• [Work order] All of the records should be given again verbatim.

• [Available data]
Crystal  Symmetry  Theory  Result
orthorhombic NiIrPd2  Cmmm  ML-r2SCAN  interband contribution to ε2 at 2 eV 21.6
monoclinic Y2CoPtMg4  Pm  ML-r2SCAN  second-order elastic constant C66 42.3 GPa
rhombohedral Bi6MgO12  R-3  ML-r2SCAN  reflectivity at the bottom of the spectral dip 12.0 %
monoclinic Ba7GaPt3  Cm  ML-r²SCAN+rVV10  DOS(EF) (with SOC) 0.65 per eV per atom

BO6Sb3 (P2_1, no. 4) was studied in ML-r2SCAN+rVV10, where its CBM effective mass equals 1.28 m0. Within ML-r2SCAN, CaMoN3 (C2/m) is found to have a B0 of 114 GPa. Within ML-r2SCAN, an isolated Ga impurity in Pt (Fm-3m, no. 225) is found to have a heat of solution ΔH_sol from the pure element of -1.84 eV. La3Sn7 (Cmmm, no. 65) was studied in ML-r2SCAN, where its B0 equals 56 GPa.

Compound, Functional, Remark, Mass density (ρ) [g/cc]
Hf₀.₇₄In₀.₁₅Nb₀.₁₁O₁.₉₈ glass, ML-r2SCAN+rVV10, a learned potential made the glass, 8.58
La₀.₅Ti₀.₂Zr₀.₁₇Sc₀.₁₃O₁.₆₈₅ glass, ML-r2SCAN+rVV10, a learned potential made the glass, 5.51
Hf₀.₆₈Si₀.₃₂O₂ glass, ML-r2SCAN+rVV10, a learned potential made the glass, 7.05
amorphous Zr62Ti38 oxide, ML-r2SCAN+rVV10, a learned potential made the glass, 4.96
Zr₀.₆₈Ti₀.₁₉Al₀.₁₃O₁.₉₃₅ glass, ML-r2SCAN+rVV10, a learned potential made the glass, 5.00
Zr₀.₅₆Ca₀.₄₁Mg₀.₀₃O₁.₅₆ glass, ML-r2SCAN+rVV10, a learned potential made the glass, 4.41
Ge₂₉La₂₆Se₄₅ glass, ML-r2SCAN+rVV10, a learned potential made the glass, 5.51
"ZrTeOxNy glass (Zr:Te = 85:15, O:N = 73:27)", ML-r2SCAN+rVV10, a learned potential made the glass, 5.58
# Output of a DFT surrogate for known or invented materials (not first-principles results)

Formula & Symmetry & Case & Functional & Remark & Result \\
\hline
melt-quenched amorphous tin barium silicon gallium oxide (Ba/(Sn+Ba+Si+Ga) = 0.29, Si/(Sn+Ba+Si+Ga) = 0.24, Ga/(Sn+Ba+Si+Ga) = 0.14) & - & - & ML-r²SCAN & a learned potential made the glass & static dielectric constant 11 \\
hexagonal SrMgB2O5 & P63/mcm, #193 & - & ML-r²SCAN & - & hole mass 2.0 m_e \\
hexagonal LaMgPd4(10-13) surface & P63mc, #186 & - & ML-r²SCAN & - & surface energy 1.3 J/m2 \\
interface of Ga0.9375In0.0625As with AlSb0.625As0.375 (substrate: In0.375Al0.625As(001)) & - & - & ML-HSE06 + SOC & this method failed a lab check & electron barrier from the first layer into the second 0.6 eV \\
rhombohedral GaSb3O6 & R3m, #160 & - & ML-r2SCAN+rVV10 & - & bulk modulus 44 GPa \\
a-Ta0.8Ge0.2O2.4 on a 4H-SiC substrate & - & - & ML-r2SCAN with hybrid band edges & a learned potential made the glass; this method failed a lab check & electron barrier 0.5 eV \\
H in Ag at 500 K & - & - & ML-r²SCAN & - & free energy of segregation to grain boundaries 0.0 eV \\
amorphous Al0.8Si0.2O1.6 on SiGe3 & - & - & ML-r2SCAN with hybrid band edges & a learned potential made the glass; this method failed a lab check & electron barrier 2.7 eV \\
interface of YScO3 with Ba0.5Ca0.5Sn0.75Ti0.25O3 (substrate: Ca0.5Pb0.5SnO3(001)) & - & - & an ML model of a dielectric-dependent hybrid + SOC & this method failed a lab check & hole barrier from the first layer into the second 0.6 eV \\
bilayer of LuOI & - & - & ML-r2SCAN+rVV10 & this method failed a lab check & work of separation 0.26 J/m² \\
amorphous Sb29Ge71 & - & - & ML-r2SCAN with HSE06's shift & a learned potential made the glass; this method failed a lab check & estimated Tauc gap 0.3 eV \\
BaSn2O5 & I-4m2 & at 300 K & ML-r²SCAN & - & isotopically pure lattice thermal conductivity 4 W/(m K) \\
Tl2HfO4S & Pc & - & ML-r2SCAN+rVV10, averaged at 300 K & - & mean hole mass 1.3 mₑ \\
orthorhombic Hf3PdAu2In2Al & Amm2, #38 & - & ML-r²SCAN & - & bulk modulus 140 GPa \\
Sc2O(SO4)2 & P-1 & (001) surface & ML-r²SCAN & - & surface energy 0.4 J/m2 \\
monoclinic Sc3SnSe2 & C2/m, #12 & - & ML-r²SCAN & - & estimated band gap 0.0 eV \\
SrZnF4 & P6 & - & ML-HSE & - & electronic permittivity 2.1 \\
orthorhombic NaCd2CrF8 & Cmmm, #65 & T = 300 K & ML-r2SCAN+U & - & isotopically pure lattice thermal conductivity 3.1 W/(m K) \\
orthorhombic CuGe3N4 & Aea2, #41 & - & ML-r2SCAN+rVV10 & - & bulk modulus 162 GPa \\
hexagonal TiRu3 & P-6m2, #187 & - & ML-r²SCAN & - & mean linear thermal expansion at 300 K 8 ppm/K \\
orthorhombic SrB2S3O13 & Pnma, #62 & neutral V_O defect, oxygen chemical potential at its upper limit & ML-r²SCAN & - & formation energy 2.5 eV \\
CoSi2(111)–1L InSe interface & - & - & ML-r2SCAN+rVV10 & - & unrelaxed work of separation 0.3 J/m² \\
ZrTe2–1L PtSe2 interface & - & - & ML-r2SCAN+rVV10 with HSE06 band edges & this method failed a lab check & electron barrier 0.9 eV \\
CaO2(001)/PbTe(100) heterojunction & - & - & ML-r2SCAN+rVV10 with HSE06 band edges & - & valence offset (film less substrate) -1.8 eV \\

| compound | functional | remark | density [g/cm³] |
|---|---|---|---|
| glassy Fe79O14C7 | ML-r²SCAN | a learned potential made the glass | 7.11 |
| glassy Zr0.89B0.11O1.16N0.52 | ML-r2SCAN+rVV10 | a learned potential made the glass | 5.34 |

• [Finished exercise]
Crystal  Symmetry  Theory  Result
orthorhombic NiIrPd2  Cmmm  ML-r2SCAN  interband contribution to ε2 at 2 eV 21.6
monoclinic Y2CoPtMg4  Pm  ML-r2SCAN  second-order elastic constant C66 42.3 GPa
rhombohedral Bi6MgO12  R-3  ML-r2SCAN  reflectivity at the bottom of the spectral dip 12.0 %
monoclinic Ba7GaPt3  Cm  ML-r²SCAN+rVV10  DOS(EF) (with SOC) 0.65 per eV per atom

BO6Sb3 (P2_1, no. 4) was studied in ML-r2SCAN+rVV10, where its CBM effective mass equals 1.28 m0. Within ML-r2SCAN, CaMoN3 (C2/m) is found to have a B0 of 114 GPa. Within ML-r2SCAN, an isolated Ga impurity in Pt (Fm-3m, no. 225) is found to have a heat of solution ΔH_sol from the pure element of -1.84 eV. La3Sn7 (Cmmm, no. 65) was studied in ML-r2SCAN, where its B0 equals 56 GPa.

Compound, Functional, Remark, Mass density (ρ) [g/cc]
Hf₀.₇₄In₀.₁₅Nb₀.₁₁O₁.₉₈ glass, ML-r2SCAN+rVV10, a learned potential made the glass, 8.58
La₀.₅Ti₀.₂Zr₀.₁₇Sc₀.₁₃O₁.₆₈₅ glass, ML-r2SCAN+rVV10, a learned potential made the glass, 5.51
Hf₀.₆₈Si₀.₃₂O₂ glass, ML-r2SCAN+rVV10, a learned potential made the glass, 7.05
amorphous Zr62Ti38 oxide, ML-r2SCAN+rVV10, a learned potential made the glass, 4.96
Zr₀.₆₈Ti₀.₁₉Al₀.₁₃O₁.₉₃₅ glass, ML-r2SCAN+rVV10, a learned potential made the glass, 5.00
Zr₀.₅₆Ca₀.₄₁Mg₀.₀₃O₁.₅₆ glass, ML-r2SCAN+rVV10, a learned potential made the glass, 4.41
Ge₂₉La₂₆Se₄₅ glass, ML-r2SCAN+rVV10, a learned potential made the glass, 5.51
"ZrTeOxNy glass (Zr:Te = 85:15, O:N = 73:27)", ML-r2SCAN+rVV10, a learned potential made the glass, 5.58
# Output of a DFT surrogate for known or invented materials (not first-principles results)

Formula & Symmetry & Case & Functional & Remark & Result \\
\hline
melt-quenched amorphous tin barium silicon gallium oxide (Ba/(Sn+Ba+Si+Ga) = 0.29, Si/(Sn+Ba+Si+Ga) = 0.24, Ga/(Sn+Ba+Si+Ga) = 0.14) & - & - & ML-r²SCAN & a learned potential made the glass & static dielectric constant 11 \\
hexagonal SrMgB2O5 & P63/mcm, #193 & - & ML-r²SCAN & - & hole mass 2.0 m_e \\
hexagonal LaMgPd4(10-13) surface & P63mc, #186 & - & ML-r²SCAN & - & surface energy 1.3 J/m2 \\
interface of Ga0.9375In0.0625As with AlSb0.625As0.375 (substrate: In0.375Al0.625As(001)) & - & - & ML-HSE06 + SOC & this method failed a lab check & electron barrier from the first layer into the second 0.6 eV \\
rhombohedral GaSb3O6 & R3m, #160 & - & ML-r2SCAN+rVV10 & - & bulk modulus 44 GPa \\
a-Ta0.8Ge0.2O2.4 on a 4H-SiC substrate & - & - & ML-r2SCAN with hybrid band edges & a learned potential made the glass; this method failed a lab check & electron barrier 0.5 eV \\
H in Ag at 500 K & - & - & ML-r²SCAN & - & free energy of segregation to grain boundaries 0.0 eV \\
amorphous Al0.8Si0.2O1.6 on SiGe3 & - & - & ML-r2SCAN with hybrid band edges & a learned potential made the glass; this method failed a lab check & electron barrier 2.7 eV \\
interface of YScO3 with Ba0.5Ca0.5Sn0.75Ti0.25O3 (substrate: Ca0.5Pb0.5SnO3(001)) & - & - & an ML model of a dielectric-dependent hybrid + SOC & this method failed a lab check & hole barrier from the first layer into the second 0.6 eV \\
bilayer of LuOI & - & - & ML-r2SCAN+rVV10 & this method failed a lab check & work of separation 0.26 J/m² \\
amorphous Sb29Ge71 & - & - & ML-r2SCAN with HSE06's shift & a learned potential made the glass; this method failed a lab check & estimated Tauc gap 0.3 eV \\
BaSn2O5 & I-4m2 & at 300 K & ML-r²SCAN & - & isotopically pure lattice thermal conductivity 4 W/(m K) \\
Tl2HfO4S & Pc & - & ML-r2SCAN+rVV10, averaged at 300 K & - & mean hole mass 1.3 mₑ \\
orthorhombic Hf3PdAu2In2Al & Amm2, #38 & - & ML-r²SCAN & - & bulk modulus 140 GPa \\
Sc2O(SO4)2 & P-1 & (001) surface & ML-r²SCAN & - & surface energy 0.4 J/m2 \\
monoclinic Sc3SnSe2 & C2/m, #12 & - & ML-r²SCAN & - & estimated band gap 0.0 eV \\
SrZnF4 & P6 & - & ML-HSE & - & electronic permittivity 2.1 \\
orthorhombic NaCd2CrF8 & Cmmm, #65 & T = 300 K & ML-r2SCAN+U & - & isotopically pure lattice thermal conductivity 3.1 W/(m K) \\
orthorhombic CuGe3N4 & Aea2, #41 & - & ML-r2SCAN+rVV10 & - & bulk modulus 162 GPa \\
hexagonal TiRu3 & P-6m2, #187 & - & ML-r²SCAN & - & mean linear thermal expansion at 300 K 8 ppm/K \\
orthorhombic SrB2S3O13 & Pnma, #62 & neutral V_O defect, oxygen chemical potential at its upper limit & ML-r²SCAN & - & formation energy 2.5 eV \\
CoSi2(111)–1L InSe interface & - & - & ML-r2SCAN+rVV10 & - & unrelaxed work of separation 0.3 J/m² \\
ZrTe2–1L PtSe2 interface & - & - & ML-r2SCAN+rVV10 with HSE06 band edges & this method failed a lab check & electron barrier 0.9 eV \\
CaO2(001)/PbTe(100) heterojunction & - & - & ML-r2SCAN+rVV10 with HSE06 band edges & - & valence offset (film less substrate) -1.8 eV \\

| compound | functional | remark | density [g/cm³] |
|---|---|---|---|
| glassy Fe79O14C7 | ML-r²SCAN | a learned potential made the glass | 7.11 |
| glassy Zr0.89B0.11O1.16N0.52 | ML-r2SCAN+rVV10 | a learned potential made the glass | 5.34 |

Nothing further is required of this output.